**TASK PROMPT**
Your reply must consist of the data below, reproduced character for character.

___ RECORDS SUPPLIED ___

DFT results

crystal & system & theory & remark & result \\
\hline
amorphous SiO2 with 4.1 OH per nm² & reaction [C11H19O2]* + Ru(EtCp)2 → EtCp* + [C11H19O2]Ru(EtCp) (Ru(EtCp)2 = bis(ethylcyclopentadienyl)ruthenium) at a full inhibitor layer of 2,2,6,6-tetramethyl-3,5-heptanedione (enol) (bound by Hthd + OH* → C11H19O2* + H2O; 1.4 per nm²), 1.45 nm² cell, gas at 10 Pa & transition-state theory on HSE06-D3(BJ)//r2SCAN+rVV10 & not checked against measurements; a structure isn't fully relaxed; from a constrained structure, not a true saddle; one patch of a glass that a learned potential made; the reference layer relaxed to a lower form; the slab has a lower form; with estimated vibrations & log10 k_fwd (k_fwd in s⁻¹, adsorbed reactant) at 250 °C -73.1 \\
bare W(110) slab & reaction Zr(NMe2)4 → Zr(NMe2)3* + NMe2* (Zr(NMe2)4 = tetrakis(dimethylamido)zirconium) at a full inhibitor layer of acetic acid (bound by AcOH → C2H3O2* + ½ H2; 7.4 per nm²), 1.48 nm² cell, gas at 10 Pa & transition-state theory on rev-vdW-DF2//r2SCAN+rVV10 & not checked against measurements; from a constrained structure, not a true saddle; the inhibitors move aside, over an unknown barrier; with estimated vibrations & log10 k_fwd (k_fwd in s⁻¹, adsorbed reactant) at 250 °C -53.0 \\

___

**RESPONSE BELOW**
DFT results

crystal & system & theory & remark & result \\
\hline
amorphous SiO2 with 4.1 OH per nm² & reaction [C11H19O2]* + Ru(EtCp)2 → EtCp* + [C11H19O2]Ru(EtCp) (Ru(EtCp)2 = bis(ethylcyclopentadienyl)ruthenium) at a full inhibitor layer of 2,2,6,6-tetramethyl-3,5-heptanedione (enol) (bound by Hthd + OH* → C11H19O2* + H2O; 1.4 per nm²), 1.45 nm² cell, gas at 10 Pa & transition-state theory on HSE06-D3(BJ)//r2SCAN+rVV10 & not checked against measurements; a structure isn't fully relaxed; from a constrained structure, not a true saddle; one patch of a glass that a learned potential made; the reference layer relaxed to a lower form; the slab has a lower form; with estimated vibrations & log10 k_fwd (k_fwd in s⁻¹, adsorbed reactant) at 250 °C -73.1 \\
bare W(110) slab & reaction Zr(NMe2)4 → Zr(NMe2)3* + NMe2* (Zr(NMe2)4 = tetrakis(dimethylamido)zirconium) at a full inhibitor layer of acetic acid (bound by AcOH → C2H3O2* + ½ H2; 7.4 per nm²), 1.48 nm² cell, gas at 10 Pa & transition-state theory on rev-vdW-DF2//r2SCAN+rVV10 & not checked against measurements; from a constrained structure, not a true saddle; the inhibitors move aside, over an unknown barrier; with estimated vibrations & log10 k_fwd (k_fwd in s⁻¹, adsorbed reactant) at 250 °C -53.0 \\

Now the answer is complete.